- [Directions] Of the material below, only the lines from the line containing "At the ML-r2SCAN+rVV10 shifted to the HSE06 gap level, RbTlHgCl6" down to the line containing "nm of 2.76." belong in the answer, written out exactly.

- [Entries supplied]
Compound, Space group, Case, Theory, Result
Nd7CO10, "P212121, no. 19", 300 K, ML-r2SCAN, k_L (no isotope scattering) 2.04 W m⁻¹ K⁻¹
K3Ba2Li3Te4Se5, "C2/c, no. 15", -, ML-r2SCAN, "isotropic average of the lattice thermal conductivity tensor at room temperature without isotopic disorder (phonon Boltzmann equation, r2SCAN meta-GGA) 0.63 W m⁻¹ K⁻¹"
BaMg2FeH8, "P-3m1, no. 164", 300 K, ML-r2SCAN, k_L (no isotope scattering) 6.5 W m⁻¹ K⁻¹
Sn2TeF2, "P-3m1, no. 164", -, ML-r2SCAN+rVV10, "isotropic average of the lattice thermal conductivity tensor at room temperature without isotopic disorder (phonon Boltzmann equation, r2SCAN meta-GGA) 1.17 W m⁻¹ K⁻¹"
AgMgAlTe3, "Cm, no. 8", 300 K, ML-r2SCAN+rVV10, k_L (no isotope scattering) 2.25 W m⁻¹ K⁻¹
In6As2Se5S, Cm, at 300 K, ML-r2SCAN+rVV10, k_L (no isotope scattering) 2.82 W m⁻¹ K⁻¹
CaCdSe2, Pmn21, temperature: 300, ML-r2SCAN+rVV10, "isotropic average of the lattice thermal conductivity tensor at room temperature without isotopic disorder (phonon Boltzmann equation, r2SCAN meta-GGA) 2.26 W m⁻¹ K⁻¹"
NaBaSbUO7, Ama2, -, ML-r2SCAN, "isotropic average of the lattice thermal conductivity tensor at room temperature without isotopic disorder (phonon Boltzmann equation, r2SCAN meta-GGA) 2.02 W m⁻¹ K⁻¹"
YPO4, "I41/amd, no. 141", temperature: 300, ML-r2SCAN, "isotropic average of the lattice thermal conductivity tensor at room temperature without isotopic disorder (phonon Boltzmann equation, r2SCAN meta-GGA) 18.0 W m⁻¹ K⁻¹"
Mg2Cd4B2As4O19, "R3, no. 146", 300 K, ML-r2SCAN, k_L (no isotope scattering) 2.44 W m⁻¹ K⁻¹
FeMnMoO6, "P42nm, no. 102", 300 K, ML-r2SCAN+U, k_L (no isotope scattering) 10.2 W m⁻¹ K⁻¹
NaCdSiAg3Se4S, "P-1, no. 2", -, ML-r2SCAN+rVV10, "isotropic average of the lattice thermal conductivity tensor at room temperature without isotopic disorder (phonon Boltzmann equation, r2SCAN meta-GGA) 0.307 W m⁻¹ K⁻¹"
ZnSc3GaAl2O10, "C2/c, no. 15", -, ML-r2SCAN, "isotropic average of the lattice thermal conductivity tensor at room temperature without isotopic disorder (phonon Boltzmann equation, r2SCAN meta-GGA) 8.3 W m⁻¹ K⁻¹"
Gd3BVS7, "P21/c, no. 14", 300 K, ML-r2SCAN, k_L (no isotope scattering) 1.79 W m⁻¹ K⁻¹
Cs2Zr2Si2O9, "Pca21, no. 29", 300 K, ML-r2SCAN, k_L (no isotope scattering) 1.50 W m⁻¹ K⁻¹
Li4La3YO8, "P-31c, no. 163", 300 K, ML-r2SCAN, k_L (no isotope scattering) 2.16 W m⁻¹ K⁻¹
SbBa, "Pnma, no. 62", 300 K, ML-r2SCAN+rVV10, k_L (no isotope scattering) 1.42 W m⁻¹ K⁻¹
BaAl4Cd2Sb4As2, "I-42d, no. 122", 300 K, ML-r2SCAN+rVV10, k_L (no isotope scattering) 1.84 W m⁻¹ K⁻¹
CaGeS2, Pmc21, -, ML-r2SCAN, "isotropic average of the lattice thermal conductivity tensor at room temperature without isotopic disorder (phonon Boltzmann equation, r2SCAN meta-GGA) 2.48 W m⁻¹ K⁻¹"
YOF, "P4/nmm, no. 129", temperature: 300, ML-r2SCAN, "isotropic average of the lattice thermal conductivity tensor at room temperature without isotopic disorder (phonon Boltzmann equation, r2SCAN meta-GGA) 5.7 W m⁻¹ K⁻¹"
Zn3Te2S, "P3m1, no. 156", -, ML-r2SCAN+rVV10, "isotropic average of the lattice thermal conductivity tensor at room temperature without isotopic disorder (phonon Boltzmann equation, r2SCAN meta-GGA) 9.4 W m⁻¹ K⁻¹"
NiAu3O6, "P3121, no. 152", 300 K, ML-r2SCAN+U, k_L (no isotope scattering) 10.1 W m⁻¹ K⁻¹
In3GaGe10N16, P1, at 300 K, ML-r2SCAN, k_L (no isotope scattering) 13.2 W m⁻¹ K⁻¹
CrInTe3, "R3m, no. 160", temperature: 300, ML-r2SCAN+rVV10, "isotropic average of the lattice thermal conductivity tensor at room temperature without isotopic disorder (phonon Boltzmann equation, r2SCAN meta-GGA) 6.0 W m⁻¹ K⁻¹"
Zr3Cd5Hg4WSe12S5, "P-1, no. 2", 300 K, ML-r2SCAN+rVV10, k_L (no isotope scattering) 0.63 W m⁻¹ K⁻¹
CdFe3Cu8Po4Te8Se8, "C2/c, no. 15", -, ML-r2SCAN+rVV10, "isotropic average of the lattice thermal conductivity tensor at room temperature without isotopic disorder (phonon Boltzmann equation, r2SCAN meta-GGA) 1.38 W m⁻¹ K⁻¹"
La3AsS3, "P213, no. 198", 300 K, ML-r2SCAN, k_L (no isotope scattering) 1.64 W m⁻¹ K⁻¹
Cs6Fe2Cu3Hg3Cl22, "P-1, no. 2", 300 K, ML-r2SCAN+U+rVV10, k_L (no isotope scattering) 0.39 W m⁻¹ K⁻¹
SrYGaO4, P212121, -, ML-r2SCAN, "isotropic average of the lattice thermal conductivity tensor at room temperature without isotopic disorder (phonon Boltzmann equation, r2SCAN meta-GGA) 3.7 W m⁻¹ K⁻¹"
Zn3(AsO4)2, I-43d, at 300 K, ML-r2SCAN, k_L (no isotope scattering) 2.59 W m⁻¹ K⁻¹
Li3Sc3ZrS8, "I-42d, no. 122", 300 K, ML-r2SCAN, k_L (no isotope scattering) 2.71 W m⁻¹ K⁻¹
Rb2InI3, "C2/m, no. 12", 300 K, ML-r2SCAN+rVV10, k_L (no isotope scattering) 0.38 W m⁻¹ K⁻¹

==

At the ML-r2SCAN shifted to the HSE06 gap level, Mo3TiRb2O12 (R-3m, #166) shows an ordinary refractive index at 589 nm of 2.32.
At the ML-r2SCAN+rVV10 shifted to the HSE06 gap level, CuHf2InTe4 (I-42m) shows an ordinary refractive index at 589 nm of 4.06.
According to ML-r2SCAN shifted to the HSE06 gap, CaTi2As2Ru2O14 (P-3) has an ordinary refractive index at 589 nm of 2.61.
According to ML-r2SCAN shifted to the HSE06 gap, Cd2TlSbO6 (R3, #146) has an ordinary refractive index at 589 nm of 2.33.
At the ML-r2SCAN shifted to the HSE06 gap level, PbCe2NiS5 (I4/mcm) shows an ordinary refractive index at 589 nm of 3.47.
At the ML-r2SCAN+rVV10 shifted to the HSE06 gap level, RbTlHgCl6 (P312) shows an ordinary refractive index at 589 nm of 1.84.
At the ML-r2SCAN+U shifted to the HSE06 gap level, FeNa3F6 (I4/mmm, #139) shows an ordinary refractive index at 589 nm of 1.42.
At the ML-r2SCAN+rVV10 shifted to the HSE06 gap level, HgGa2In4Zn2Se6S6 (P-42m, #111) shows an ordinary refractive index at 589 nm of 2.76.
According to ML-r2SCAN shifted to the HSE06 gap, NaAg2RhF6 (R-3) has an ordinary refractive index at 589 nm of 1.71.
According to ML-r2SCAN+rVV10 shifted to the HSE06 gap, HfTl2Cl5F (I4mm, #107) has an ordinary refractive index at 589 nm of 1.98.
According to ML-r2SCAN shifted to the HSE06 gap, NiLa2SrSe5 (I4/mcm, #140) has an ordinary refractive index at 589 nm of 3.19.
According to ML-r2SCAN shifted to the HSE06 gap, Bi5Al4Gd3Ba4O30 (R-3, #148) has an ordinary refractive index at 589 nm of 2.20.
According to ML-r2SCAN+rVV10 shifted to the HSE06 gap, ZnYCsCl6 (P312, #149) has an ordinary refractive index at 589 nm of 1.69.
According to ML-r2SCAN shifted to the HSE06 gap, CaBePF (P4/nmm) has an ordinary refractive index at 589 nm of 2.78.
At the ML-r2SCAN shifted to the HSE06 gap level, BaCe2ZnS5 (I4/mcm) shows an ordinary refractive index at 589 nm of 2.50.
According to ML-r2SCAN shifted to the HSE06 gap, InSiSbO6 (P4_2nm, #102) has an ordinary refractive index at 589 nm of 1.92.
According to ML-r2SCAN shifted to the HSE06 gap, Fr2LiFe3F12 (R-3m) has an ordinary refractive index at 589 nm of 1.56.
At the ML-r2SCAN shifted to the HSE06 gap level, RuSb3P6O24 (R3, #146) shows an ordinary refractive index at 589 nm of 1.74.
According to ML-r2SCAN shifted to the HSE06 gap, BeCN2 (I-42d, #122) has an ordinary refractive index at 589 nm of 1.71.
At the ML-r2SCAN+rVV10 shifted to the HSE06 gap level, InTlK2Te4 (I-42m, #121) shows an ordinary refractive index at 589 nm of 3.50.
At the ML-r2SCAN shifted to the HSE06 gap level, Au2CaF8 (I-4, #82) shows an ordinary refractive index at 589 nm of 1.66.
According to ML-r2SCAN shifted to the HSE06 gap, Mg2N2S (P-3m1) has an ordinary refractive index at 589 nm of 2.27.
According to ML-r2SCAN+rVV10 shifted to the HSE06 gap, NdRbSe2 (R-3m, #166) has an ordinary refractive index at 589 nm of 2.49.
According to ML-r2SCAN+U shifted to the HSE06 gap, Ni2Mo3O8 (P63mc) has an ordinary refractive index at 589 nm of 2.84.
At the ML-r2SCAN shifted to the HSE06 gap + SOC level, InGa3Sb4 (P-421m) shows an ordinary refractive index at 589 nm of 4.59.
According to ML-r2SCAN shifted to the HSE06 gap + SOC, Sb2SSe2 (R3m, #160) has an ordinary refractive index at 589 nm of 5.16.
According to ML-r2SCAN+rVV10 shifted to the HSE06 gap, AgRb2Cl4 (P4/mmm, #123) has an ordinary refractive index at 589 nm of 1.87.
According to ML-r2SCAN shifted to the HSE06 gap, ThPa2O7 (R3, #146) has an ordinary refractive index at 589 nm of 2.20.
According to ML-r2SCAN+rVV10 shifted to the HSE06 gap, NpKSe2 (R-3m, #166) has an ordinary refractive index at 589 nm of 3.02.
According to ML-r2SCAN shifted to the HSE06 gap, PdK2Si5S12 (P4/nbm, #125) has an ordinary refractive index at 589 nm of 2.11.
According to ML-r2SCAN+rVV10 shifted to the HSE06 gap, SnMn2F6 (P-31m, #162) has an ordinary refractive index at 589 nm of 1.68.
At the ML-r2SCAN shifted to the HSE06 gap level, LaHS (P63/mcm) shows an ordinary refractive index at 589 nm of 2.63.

* * *

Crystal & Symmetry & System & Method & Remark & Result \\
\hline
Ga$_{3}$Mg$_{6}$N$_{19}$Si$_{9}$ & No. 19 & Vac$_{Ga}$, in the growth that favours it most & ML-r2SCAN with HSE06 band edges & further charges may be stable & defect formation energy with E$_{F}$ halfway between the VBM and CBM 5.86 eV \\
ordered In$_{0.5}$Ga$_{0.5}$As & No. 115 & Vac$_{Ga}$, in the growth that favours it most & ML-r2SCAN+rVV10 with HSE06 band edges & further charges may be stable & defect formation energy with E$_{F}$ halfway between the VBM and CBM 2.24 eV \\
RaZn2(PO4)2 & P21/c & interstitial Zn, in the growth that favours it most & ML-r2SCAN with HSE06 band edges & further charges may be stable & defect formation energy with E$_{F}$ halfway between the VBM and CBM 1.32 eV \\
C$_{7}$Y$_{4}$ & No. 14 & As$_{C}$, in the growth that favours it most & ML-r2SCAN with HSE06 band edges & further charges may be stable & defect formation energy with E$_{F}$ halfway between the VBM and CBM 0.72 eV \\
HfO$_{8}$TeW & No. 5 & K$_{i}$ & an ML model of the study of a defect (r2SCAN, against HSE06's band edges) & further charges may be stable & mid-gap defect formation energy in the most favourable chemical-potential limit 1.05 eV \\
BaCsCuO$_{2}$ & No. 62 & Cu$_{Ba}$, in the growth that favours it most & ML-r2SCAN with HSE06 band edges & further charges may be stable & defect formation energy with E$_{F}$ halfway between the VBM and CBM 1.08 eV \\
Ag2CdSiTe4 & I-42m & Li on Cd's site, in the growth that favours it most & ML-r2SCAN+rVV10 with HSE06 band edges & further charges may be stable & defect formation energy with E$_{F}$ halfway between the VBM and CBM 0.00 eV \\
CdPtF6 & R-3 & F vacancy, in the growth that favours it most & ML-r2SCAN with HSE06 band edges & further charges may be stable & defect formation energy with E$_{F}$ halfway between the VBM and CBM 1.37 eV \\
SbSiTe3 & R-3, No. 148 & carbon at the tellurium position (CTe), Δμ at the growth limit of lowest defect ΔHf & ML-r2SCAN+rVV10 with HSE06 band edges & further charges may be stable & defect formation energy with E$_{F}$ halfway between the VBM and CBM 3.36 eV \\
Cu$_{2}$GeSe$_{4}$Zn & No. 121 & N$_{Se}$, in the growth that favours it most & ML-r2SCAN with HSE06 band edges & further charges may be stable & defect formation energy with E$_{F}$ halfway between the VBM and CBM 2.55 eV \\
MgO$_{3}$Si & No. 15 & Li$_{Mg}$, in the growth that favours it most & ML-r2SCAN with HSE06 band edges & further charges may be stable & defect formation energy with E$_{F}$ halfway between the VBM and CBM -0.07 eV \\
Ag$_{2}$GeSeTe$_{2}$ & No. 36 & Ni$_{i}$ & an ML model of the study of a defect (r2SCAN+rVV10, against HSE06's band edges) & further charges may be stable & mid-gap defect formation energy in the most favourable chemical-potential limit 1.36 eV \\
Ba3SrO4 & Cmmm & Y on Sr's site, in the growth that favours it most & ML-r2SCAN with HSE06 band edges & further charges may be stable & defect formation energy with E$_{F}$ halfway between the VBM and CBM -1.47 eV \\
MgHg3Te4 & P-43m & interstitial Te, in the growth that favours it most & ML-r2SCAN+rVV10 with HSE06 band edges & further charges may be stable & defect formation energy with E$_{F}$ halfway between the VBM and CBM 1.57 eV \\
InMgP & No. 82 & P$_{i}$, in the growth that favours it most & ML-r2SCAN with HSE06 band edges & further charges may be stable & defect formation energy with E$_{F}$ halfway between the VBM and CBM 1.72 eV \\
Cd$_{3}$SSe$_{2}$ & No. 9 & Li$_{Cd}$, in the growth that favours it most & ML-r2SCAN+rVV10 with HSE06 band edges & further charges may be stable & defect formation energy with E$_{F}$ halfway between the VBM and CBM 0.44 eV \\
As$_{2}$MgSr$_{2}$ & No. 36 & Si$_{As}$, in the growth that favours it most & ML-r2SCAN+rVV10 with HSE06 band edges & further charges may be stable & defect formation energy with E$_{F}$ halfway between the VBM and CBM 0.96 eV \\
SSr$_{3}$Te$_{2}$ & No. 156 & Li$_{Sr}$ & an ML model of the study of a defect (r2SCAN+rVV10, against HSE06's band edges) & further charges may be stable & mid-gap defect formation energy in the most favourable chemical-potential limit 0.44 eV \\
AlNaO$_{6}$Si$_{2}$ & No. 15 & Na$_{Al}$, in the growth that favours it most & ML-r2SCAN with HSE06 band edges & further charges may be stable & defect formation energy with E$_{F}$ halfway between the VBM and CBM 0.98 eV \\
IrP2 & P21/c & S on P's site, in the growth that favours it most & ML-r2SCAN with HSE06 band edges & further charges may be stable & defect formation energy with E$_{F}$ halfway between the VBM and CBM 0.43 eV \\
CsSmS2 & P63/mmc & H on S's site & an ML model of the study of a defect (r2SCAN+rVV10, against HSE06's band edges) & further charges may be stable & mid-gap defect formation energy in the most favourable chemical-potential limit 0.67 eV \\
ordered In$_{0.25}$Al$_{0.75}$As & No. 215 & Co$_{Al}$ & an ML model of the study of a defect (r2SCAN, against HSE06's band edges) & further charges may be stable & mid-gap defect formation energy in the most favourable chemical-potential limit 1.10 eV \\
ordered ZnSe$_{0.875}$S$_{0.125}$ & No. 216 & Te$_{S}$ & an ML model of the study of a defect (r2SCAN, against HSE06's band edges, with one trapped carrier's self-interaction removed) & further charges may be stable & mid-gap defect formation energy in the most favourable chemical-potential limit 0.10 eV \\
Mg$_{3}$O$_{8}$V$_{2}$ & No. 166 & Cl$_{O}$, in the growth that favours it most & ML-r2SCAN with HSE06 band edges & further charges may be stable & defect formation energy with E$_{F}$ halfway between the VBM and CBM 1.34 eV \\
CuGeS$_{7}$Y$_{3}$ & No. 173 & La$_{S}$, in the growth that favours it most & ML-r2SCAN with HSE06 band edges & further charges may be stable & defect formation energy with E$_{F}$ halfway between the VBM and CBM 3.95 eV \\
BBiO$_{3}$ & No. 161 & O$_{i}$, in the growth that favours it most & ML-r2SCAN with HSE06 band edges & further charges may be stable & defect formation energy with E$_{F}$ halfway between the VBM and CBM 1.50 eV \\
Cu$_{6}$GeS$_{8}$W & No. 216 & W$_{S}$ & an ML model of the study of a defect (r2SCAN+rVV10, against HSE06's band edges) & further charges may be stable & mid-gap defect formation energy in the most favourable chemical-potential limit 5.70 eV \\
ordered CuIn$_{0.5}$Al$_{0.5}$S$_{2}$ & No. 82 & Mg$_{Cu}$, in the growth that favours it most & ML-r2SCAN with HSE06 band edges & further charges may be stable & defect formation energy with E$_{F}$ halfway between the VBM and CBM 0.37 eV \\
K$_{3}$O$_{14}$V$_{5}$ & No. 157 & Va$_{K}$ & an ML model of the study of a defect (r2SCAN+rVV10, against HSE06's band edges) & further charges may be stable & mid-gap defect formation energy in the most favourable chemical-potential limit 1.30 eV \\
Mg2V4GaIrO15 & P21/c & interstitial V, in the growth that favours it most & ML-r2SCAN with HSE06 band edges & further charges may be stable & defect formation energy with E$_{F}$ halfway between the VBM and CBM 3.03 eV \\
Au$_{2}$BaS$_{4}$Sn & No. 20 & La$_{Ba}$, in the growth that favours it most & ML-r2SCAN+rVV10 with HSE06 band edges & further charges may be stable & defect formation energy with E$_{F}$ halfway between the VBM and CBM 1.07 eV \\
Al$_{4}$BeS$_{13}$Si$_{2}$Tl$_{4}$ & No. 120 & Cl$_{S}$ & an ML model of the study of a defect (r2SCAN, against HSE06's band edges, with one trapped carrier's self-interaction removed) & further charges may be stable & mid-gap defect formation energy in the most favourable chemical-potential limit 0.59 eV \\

- [Reply to the task]
At the ML-r2SCAN+rVV10 shifted to the HSE06 gap level, RbTlHgCl6 (P312) shows an ordinary refractive index at 589 nm of 1.84.
At the ML-r2SCAN+U shifted to the HSE06 gap level, FeNa3F6 (I4/mmm, #139) shows an ordinary refractive index at 589 nm of 1.42.
At the ML-r2SCAN+rVV10 shifted to the HSE06 gap level, HgGa2In4Zn2Se6S6 (P-42m, #111) shows an ordinary refractive index at 589 nm of 2.76.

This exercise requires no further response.